Work to complete: Only the count is needed. Count the lines below with the word "learned" in them.

======== Data shown ========

| formula | space group | system | theory | remark | result |
|---|---|---|---|---|---|
| HfO2 | Pca2_1 | nearest-neighbor Zr(Hf)–Si(Hf) pair, defect charge -2, C1 point symmetry | HSE06 at r²SCAN's lattice | - | defect bond length d_Si-O (shortest) 1.749 Å |
| Sc3RhC4 | Immm | r2SCAN structure, axes a < b < c | GGA-PBEsol | the lattice has imaginary phonons at 295 K in one or more functionals | ballistic conductance per unit area across the (111) plane 0.515 ×10¹⁵ S/m² |
| single substitutional Cl impurity in the surface plane of Mo(100) | - | Cl moves off-site on relaxation | RPBE on rescaled rev-vdW-DF2 geometries | the same calculation in rev-vdW-DF2 missed its lab check on pure metals; run without spin, though it may be magnetic; metastable, as the impurity lies lower away from the site | reaction energy for substituting Cl for Mo, consuming HCl(g) and yielding ½ H2(g) and Mo(s) -0.60 eV; segregation energy relative to the equivalent site 4.6 Å below the surface (negative if this site is favored) -5.29 eV |
| amorphous InGaO_x (In/Ga = 1/5) | - | O atom (bonded to 3 Ga; 2.31 Å from the defect) at interstitial H (charge -1; as a hydroxyl; nearest metals Ga at 2.4 Å, Ga at 2.7 Å, In at 2.7 Å, Ga at 2.9 Å and Ga at 3.6 Å) | LAK on r²SCAN geometries | such values missed their lab check; a learned potential made the glass; metals trap two of the electrons, and in HSE06 such forms are almost never as stable as charge +1; includes a lasting rearrangement of the glass | NQCC C_Q for ¹⁷O -4.36 MHz |
| a-InGaZnO4 obtained at a quenching rate of 3 K ps⁻¹ | - | O atom (bonded to 2 In and 2 Zn; 3.72 Å from the defect) at interstitial H (charge -1; as H on metal; nearest metals Ga at 1.7 Å, Zn at 1.8 Å, Ga at 2.5 Å, In at 2.9 Å and In at 3.2 Å) | r²SCAN | such values missed their lab check; a learned potential made the glass; usually not the lowest form at this charge | NQCC C_Q for ¹⁷O -2.87 MHz; asymmetry parameter η of the electric field gradient tensor 0.27 |
| N2 on hydroxylated α-Al2O3(0001) with 15.3 bridging OH per nm² | - | molecular adsorption, coverage 0.73 nm⁻² | r²SCAN+rVV10 | not checked against measurements | adsorption energy, negative when adsorption is favourable -0.15 eV |
| Pca2₁ ZrO2 with 3.12% Nb on cation sites and 1.56% N on anion sites | - | zero stress, one Zr31NbO63N special quasirandom structure (SQS) | r²SCAN | not checked against measurements | B_VRH 202 GPa; shear modulus G (VRH) 106 GPa |
| dissociative attachment process e + LaCl2Br → Cl + LaClBr⁻ in the gas phase | - | - | B2GP-PLYP-D3(BJ)//ωB97X-D3(BJ) | not checked against measurements | 0 K thermochemical limit for the reaction 3.92 eV |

========

Output for this exercise: 2